TASK ITEM:
Reproduce exactly, and only, the lines below from the one containing "Q: What does rev-vdW-DF2//r2SCAN+rVV10" through the one containing "species 0.52 eV".
===== THE DATA =====
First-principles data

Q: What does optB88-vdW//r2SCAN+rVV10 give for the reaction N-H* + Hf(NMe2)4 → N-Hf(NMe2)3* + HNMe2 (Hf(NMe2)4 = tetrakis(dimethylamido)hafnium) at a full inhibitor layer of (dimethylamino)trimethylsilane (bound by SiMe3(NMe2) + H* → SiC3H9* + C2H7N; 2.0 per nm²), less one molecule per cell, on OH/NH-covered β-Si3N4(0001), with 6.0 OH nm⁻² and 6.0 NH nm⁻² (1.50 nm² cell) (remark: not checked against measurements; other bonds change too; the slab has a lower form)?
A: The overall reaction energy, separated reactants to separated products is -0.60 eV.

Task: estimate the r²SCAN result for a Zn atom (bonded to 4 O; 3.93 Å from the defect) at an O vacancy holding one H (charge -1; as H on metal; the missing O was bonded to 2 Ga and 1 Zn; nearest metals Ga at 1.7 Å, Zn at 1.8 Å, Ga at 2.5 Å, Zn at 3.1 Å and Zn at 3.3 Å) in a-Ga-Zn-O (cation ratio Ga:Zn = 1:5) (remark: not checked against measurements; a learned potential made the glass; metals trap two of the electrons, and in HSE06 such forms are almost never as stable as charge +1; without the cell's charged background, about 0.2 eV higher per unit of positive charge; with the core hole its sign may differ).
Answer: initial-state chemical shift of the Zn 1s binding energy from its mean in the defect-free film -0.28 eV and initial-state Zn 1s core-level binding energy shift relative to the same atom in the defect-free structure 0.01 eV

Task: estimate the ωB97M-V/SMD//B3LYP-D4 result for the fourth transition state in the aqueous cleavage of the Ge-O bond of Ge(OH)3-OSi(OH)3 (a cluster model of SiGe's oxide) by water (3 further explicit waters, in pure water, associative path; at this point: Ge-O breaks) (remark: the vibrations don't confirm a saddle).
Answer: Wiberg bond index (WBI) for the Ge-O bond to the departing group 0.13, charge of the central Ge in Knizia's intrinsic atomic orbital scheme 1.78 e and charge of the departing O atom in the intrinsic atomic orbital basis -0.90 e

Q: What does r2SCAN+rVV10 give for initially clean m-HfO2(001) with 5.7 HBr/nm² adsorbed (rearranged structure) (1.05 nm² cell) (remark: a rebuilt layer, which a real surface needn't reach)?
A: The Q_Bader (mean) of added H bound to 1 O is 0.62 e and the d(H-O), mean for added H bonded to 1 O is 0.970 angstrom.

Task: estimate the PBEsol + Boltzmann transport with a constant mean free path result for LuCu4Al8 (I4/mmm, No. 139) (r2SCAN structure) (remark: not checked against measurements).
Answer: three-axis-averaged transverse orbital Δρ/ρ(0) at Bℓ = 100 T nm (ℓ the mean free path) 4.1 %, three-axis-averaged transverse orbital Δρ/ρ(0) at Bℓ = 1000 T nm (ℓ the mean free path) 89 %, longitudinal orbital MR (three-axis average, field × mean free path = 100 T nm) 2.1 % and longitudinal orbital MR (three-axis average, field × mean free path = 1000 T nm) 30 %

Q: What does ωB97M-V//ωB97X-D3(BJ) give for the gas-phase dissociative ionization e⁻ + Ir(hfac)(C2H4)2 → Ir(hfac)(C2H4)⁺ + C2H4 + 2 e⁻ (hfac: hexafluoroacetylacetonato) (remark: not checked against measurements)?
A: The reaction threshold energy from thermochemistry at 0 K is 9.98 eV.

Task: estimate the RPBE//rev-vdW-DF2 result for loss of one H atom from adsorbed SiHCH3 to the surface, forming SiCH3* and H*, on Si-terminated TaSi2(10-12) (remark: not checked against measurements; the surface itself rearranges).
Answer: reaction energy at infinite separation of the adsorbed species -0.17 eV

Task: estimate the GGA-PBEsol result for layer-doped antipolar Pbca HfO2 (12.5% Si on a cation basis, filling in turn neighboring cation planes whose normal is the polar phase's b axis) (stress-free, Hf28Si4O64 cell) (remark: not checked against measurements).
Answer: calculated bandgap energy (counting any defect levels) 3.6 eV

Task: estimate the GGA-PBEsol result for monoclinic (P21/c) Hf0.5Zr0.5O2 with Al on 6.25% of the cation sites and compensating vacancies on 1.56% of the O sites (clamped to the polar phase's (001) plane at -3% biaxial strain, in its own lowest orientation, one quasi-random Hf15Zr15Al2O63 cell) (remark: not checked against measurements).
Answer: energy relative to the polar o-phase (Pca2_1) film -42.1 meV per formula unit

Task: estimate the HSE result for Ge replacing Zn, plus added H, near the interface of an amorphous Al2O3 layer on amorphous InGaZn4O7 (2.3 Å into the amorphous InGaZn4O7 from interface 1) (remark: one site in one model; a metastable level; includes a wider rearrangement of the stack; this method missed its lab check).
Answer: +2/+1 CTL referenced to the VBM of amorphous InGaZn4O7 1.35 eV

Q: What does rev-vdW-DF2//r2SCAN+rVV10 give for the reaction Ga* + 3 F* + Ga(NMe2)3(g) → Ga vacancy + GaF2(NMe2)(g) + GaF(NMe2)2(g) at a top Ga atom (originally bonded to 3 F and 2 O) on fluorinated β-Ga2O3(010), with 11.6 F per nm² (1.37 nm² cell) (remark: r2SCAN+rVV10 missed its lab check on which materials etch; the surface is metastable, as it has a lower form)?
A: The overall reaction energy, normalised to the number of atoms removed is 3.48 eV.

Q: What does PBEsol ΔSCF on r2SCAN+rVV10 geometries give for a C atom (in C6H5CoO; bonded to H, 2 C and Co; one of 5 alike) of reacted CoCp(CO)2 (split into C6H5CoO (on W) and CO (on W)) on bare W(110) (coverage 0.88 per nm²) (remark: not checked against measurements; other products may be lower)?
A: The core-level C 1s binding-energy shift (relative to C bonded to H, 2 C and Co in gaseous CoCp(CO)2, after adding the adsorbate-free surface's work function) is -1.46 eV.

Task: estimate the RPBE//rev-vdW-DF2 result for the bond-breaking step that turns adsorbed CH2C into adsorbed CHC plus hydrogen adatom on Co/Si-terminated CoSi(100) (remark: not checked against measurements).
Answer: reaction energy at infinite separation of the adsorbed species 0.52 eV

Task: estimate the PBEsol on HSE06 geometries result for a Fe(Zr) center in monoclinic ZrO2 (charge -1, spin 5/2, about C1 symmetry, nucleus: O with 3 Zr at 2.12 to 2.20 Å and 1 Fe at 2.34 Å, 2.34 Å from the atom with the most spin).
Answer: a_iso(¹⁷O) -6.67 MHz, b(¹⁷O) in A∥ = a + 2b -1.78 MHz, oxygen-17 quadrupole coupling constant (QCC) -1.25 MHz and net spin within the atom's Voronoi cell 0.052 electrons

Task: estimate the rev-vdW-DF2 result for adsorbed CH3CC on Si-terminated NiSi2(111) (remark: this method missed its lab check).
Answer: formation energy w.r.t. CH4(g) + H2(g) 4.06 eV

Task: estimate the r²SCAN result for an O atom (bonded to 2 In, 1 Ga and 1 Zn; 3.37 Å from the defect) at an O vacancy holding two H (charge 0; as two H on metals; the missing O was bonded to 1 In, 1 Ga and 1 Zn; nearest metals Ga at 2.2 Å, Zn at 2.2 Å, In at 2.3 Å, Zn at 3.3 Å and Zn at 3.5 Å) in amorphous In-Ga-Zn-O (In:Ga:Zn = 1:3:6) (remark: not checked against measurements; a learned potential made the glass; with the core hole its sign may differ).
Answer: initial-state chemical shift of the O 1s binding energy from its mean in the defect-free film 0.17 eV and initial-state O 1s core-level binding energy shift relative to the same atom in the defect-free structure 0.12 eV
=====
===== THE DATA =====
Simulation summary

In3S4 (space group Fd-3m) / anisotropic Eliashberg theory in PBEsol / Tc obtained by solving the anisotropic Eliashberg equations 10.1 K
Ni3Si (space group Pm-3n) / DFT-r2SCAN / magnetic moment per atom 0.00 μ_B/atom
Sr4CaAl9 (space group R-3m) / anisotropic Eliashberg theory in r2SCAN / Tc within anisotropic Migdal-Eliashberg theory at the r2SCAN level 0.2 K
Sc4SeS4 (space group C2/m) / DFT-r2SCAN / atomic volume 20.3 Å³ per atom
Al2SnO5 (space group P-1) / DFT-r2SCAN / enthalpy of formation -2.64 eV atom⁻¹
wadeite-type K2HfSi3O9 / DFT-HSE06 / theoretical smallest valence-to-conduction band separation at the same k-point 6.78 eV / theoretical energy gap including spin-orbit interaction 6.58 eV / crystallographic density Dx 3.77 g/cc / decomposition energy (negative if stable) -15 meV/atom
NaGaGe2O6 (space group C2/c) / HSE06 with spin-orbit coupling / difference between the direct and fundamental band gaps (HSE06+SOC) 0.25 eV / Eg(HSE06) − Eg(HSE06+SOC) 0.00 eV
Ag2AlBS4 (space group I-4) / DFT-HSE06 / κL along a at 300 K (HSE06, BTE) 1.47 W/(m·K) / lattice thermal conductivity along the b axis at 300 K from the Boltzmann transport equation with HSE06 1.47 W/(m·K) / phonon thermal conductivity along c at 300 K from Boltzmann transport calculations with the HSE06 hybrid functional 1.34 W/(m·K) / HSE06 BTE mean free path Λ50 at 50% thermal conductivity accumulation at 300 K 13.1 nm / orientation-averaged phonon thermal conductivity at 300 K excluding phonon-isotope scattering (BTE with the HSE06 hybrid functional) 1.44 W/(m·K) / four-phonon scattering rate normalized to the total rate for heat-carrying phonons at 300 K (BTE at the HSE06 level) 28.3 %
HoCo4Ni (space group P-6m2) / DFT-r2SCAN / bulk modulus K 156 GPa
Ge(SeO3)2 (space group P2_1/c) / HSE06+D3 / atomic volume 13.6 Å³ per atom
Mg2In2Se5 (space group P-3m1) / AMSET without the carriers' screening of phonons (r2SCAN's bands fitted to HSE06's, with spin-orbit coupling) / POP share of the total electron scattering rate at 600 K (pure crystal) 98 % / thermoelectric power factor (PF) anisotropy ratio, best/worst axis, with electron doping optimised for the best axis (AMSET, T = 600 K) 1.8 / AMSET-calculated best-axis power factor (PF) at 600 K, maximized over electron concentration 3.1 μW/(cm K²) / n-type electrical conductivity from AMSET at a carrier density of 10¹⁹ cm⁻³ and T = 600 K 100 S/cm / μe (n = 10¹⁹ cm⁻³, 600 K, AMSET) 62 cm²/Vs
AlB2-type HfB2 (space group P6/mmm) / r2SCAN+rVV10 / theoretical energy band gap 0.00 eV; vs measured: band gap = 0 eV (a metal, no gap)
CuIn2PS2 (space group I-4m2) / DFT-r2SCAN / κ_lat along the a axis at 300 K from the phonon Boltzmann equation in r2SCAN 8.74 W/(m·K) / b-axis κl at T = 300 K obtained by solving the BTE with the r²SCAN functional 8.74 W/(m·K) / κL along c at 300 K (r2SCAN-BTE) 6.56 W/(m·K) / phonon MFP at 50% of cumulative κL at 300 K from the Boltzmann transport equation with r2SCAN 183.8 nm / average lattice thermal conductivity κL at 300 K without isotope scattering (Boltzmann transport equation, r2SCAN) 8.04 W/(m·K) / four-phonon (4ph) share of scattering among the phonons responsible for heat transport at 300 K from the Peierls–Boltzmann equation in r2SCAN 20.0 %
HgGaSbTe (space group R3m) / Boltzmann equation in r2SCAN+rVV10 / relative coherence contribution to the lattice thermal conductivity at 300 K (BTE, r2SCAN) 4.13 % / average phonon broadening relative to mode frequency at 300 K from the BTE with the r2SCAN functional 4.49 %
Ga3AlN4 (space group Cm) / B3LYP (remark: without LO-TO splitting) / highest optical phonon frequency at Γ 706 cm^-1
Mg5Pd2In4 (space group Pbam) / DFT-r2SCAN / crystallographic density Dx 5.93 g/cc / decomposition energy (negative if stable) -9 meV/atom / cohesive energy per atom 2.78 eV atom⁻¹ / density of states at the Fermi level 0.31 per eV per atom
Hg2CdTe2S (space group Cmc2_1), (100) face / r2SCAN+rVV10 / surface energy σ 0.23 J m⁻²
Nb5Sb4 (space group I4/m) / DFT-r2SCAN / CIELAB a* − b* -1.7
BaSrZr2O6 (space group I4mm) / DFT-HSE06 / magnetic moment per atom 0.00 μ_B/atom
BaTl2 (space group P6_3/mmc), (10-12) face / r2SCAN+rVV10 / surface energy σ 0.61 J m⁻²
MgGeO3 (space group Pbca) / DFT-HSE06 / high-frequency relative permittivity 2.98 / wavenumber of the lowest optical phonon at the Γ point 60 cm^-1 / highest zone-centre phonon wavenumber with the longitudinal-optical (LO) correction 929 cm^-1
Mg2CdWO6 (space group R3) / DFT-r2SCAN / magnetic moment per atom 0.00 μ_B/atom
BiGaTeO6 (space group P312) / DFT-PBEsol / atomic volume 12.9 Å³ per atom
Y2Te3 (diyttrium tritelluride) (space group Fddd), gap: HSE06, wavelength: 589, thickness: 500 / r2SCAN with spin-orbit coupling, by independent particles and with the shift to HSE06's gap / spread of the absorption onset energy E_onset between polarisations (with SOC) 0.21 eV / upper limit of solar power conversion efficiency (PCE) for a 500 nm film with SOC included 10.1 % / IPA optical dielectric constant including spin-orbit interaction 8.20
=====
EXERCISE RESULT:
Q: What does rev-vdW-DF2//r2SCAN+rVV10 give for the reaction Ga* + 3 F* + Ga(NMe2)3(g) → Ga vacancy + GaF2(NMe2)(g) + GaF(NMe2)2(g) at a top Ga atom (originally bonded to 3 F and 2 O) on fluorinated β-Ga2O3(010), with 11.6 F per nm² (1.37 nm² cell) (remark: r2SCAN+rVV10 missed its lab check on which materials etch; the surface is metastable, as it has a lower form)?
A: The overall reaction energy, normalised to the number of atoms removed is 3.48 eV.

Q: What does PBEsol ΔSCF on r2SCAN+rVV10 geometries give for a C atom (in C6H5CoO; bonded to H, 2 C and Co; one of 5 alike) of reacted CoCp(CO)2 (split into C6H5CoO (on W) and CO (on W)) on bare W(110) (coverage 0.88 per nm²) (remark: not checked against measurements; other products may be lower)?
A: The core-level C 1s binding-energy shift (relative to C bonded to H, 2 C and Co in gaseous CoCp(CO)2, after adding the adsorbate-free surface's work function) is -1.46 eV.

Task: estimate the RPBE//rev-vdW-DF2 result for the bond-breaking step that turns adsorbed CH2C into adsorbed CHC plus hydrogen adatom on Co/Si-terminated CoSi(100) (remark: not checked against measurements).
Answer: reaction energy at infinite separation of the adsorbed species 0.52 eV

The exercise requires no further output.